• How to complete this task: Every line in the entries where "Cmcm" is found should be copied.

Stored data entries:
++++++++++

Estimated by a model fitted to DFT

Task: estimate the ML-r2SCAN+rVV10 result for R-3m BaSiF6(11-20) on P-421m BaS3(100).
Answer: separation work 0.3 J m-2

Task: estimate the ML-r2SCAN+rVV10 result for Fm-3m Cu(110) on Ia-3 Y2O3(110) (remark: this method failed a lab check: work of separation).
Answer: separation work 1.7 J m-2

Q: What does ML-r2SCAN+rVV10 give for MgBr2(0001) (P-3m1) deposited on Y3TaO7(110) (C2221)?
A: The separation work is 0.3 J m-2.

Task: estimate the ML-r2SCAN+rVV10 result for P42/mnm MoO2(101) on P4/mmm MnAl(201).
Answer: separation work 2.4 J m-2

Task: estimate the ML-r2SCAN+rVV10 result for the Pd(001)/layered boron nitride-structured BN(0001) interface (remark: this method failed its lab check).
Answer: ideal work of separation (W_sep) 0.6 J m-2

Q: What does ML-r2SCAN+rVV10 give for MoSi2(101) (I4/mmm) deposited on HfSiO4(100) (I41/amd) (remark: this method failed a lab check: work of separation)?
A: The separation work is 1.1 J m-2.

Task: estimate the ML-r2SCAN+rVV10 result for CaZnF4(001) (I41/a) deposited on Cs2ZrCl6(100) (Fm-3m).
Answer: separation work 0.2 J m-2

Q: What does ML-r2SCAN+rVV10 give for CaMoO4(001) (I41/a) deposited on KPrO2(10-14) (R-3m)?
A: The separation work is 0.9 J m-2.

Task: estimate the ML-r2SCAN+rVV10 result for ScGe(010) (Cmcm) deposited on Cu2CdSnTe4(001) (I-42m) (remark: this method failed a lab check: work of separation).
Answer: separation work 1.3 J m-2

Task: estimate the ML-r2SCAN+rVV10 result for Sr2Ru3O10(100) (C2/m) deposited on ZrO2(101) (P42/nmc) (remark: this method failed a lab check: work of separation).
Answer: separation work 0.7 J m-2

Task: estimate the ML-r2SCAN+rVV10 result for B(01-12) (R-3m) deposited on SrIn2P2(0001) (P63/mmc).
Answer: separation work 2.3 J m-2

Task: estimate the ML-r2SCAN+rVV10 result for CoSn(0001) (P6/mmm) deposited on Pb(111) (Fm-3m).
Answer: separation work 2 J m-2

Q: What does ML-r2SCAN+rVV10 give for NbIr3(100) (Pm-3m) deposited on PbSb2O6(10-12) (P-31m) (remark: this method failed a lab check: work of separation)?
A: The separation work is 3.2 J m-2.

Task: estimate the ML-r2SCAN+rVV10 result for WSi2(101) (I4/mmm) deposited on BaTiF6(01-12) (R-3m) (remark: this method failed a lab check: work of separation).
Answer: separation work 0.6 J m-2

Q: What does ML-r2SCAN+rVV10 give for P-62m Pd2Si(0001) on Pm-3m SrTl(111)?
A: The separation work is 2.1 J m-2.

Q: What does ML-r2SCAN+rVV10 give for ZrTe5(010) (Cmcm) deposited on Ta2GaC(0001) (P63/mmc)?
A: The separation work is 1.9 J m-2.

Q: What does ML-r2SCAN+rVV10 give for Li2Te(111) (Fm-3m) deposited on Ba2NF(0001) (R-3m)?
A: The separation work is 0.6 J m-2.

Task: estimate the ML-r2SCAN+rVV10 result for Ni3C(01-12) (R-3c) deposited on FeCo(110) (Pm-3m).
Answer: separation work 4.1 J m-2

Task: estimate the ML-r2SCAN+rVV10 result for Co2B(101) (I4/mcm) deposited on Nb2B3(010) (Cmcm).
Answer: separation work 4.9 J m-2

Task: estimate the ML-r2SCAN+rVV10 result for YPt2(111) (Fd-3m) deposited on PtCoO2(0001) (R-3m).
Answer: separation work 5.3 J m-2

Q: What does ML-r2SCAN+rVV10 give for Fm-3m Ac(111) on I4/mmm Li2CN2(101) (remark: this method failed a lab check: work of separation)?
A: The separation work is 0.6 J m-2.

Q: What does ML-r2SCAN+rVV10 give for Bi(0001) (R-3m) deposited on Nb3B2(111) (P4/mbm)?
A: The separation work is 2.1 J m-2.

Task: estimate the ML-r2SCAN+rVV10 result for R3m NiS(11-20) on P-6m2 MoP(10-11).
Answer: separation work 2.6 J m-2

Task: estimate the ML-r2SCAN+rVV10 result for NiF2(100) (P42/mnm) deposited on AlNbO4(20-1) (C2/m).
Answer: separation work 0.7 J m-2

++++++++++

• The answer:
Task: estimate the ML-r2SCAN+rVV10 result for ScGe(010) (Cmcm) deposited on Cu2CdSnTe4(001) (I-42m) (remark: this method failed a lab check: work of separation).
Q: What does ML-r2SCAN+rVV10 give for ZrTe5(010) (Cmcm) deposited on Ta2GaC(0001) (P63/mmc)?
Task: estimate the ML-r2SCAN+rVV10 result for Co2B(101) (I4/mcm) deposited on Nb2B3(010) (Cmcm).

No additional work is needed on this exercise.